■ **What is needed**
Copy all of the records exactly.
━━━ Records shown ━━━
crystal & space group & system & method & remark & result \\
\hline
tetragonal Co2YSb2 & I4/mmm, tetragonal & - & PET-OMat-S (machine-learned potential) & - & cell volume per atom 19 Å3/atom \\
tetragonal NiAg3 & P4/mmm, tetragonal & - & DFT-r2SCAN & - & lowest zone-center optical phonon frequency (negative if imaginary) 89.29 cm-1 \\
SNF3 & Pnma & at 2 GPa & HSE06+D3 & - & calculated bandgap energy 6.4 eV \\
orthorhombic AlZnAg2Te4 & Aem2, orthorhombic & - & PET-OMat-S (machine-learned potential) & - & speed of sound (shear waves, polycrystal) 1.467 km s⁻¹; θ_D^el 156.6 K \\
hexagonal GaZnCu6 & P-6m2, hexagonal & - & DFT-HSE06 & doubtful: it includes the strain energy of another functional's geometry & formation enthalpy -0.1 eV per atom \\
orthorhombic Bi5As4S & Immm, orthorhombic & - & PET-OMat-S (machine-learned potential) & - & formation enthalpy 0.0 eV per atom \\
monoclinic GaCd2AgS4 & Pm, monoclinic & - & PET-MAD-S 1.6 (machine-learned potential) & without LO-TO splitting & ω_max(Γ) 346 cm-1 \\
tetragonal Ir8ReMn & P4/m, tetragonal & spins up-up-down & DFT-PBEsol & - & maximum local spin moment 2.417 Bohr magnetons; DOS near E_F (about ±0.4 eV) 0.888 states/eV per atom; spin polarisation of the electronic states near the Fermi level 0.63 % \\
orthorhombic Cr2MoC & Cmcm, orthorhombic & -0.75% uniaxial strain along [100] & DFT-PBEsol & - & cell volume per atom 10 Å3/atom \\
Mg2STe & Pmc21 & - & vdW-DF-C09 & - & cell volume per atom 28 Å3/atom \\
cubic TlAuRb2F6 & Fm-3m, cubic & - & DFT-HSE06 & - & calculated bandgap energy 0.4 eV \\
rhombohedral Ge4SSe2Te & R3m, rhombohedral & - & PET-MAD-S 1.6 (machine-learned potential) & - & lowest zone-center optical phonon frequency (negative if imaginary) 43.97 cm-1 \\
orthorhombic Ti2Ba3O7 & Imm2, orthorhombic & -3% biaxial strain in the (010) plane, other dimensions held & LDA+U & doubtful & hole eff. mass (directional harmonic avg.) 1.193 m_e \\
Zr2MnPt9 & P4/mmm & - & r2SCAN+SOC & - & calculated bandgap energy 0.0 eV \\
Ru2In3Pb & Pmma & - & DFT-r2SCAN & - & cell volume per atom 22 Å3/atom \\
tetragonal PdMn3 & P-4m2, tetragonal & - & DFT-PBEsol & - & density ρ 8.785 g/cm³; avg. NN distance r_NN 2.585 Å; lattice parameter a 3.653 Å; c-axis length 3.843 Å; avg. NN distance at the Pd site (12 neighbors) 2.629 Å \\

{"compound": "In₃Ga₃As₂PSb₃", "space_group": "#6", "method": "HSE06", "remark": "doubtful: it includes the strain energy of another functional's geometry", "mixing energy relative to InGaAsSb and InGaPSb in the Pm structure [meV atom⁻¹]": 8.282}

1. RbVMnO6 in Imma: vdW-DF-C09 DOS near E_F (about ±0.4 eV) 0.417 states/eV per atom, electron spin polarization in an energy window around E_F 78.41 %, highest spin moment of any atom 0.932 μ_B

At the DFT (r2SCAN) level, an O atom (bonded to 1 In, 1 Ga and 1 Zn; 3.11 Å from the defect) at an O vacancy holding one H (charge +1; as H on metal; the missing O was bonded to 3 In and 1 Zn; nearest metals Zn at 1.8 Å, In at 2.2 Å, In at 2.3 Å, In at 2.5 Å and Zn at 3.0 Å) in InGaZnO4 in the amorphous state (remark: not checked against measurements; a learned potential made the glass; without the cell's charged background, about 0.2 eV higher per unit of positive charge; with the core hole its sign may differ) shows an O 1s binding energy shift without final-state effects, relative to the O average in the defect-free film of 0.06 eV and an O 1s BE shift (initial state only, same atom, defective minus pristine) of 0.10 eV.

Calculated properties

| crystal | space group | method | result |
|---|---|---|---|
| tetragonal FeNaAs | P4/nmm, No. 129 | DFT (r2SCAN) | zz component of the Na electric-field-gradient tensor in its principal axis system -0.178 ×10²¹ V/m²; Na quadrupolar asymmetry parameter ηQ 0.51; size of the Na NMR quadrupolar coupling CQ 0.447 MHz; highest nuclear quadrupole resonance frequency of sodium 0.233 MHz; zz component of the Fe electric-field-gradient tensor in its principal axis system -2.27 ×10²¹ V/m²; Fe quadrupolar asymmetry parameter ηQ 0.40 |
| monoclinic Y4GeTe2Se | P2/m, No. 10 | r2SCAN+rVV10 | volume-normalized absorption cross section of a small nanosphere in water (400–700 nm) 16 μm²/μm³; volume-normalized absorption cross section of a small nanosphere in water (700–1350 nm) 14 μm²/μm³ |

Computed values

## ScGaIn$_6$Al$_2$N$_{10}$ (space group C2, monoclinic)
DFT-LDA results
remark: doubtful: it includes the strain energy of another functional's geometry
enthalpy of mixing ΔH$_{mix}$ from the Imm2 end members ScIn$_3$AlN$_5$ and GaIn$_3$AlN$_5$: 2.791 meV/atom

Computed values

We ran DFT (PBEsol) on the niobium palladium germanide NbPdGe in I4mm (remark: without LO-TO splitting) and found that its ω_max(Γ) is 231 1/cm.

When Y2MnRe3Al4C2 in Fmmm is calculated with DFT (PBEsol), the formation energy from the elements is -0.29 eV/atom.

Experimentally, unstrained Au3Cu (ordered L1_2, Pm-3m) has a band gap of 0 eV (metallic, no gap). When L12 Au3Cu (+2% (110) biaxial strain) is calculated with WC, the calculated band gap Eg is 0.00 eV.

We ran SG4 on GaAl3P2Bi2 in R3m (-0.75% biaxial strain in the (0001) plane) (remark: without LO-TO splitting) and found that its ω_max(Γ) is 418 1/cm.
━━━
■ **Task result**
crystal & space group & system & method & remark & result \\
\hline
tetragonal Co2YSb2 & I4/mmm, tetragonal & - & PET-OMat-S (machine-learned potential) & - & cell volume per atom 19 Å3/atom \\
tetragonal NiAg3 & P4/mmm, tetragonal & - & DFT-r2SCAN & - & lowest zone-center optical phonon frequency (negative if imaginary) 89.29 cm-1 \\
SNF3 & Pnma & at 2 GPa & HSE06+D3 & - & calculated bandgap energy 6.4 eV \\
orthorhombic AlZnAg2Te4 & Aem2, orthorhombic & - & PET-OMat-S (machine-learned potential) & - & speed of sound (shear waves, polycrystal) 1.467 km s⁻¹; θ_D^el 156.6 K \\
hexagonal GaZnCu6 & P-6m2, hexagonal & - & DFT-HSE06 & doubtful: it includes the strain energy of another functional's geometry & formation enthalpy -0.1 eV per atom \\
orthorhombic Bi5As4S & Immm, orthorhombic & - & PET-OMat-S (machine-learned potential) & - & formation enthalpy 0.0 eV per atom \\
monoclinic GaCd2AgS4 & Pm, monoclinic & - & PET-MAD-S 1.6 (machine-learned potential) & without LO-TO splitting & ω_max(Γ) 346 cm-1 \\
tetragonal Ir8ReMn & P4/m, tetragonal & spins up-up-down & DFT-PBEsol & - & maximum local spin moment 2.417 Bohr magnetons; DOS near E_F (about ±0.4 eV) 0.888 states/eV per atom; spin polarisation of the electronic states near the Fermi level 0.63 % \\
orthorhombic Cr2MoC & Cmcm, orthorhombic & -0.75% uniaxial strain along [100] & DFT-PBEsol & - & cell volume per atom 10 Å3/atom \\
Mg2STe & Pmc21 & - & vdW-DF-C09 & - & cell volume per atom 28 Å3/atom \\
cubic TlAuRb2F6 & Fm-3m, cubic & - & DFT-HSE06 & - & calculated bandgap energy 0.4 eV \\
rhombohedral Ge4SSe2Te & R3m, rhombohedral & - & PET-MAD-S 1.6 (machine-learned potential) & - & lowest zone-center optical phonon frequency (negative if imaginary) 43.97 cm-1 \\
orthorhombic Ti2Ba3O7 & Imm2, orthorhombic & -3% biaxial strain in the (010) plane, other dimensions held & LDA+U & doubtful & hole eff. mass (directional harmonic avg.) 1.193 m_e \\
Zr2MnPt9 & P4/mmm & - & r2SCAN+SOC & - & calculated bandgap energy 0.0 eV \\
Ru2In3Pb & Pmma & - & DFT-r2SCAN & - & cell volume per atom 22 Å3/atom \\
tetragonal PdMn3 & P-4m2, tetragonal & - & DFT-PBEsol & - & density ρ 8.785 g/cm³; avg. NN distance r_NN 2.585 Å; lattice parameter a 3.653 Å; c-axis length 3.843 Å; avg. NN distance at the Pd site (12 neighbors) 2.629 Å \\

{"compound": "In₃Ga₃As₂PSb₃", "space_group": "#6", "method": "HSE06", "remark": "doubtful: it includes the strain energy of another functional's geometry", "mixing energy relative to InGaAsSb and InGaPSb in the Pm structure [meV atom⁻¹]": 8.282}

1. RbVMnO6 in Imma: vdW-DF-C09 DOS near E_F (about ±0.4 eV) 0.417 states/eV per atom, electron spin polarization in an energy window around E_F 78.41 %, highest spin moment of any atom 0.932 μ_B

At the DFT (r2SCAN) level, an O atom (bonded to 1 In, 1 Ga and 1 Zn; 3.11 Å from the defect) at an O vacancy holding one H (charge +1; as H on metal; the missing O was bonded to 3 In and 1 Zn; nearest metals Zn at 1.8 Å, In at 2.2 Å, In at 2.3 Å, In at 2.5 Å and Zn at 3.0 Å) in InGaZnO4 in the amorphous state (remark: not checked against measurements; a learned potential made the glass; without the cell's charged background, about 0.2 eV higher per unit of positive charge; with the core hole its sign may differ) shows an O 1s binding energy shift without final-state effects, relative to the O average in the defect-free film of 0.06 eV and an O 1s BE shift (initial state only, same atom, defective minus pristine) of 0.10 eV.

Calculated properties

| crystal | space group | method | result |
|---|---|---|---|
| tetragonal FeNaAs | P4/nmm, No. 129 | DFT (r2SCAN) | zz component of the Na electric-field-gradient tensor in its principal axis system -0.178 ×10²¹ V/m²; Na quadrupolar asymmetry parameter ηQ 0.51; size of the Na NMR quadrupolar coupling CQ 0.447 MHz; highest nuclear quadrupole resonance frequency of sodium 0.233 MHz; zz component of the Fe electric-field-gradient tensor in its principal axis system -2.27 ×10²¹ V/m²; Fe quadrupolar asymmetry parameter ηQ 0.40 |
| monoclinic Y4GeTe2Se | P2/m, No. 10 | r2SCAN+rVV10 | volume-normalized absorption cross section of a small nanosphere in water (400–700 nm) 16 μm²/μm³; volume-normalized absorption cross section of a small nanosphere in water (700–1350 nm) 14 μm²/μm³ |

Computed values

## ScGaIn$_6$Al$_2$N$_{10}$ (space group C2, monoclinic)
DFT-LDA results
remark: doubtful: it includes the strain energy of another functional's geometry
enthalpy of mixing ΔH$_{mix}$ from the Imm2 end members ScIn$_3$AlN$_5$ and GaIn$_3$AlN$_5$: 2.791 meV/atom

Computed values

We ran DFT (PBEsol) on the niobium palladium germanide NbPdGe in I4mm (remark: without LO-TO splitting) and found that its ω_max(Γ) is 231 1/cm.

When Y2MnRe3Al4C2 in Fmmm is calculated with DFT (PBEsol), the formation energy from the elements is -0.29 eV/atom.

Experimentally, unstrained Au3Cu (ordered L1_2, Pm-3m) has a band gap of 0 eV (metallic, no gap). When L12 Au3Cu (+2% (110) biaxial strain) is calculated with WC, the calculated band gap Eg is 0.00 eV.

We ran SG4 on GaAl3P2Bi2 in R3m (-0.75% biaxial strain in the (0001) plane) (remark: without LO-TO splitting) and found that its ω_max(Γ) is 418 1/cm.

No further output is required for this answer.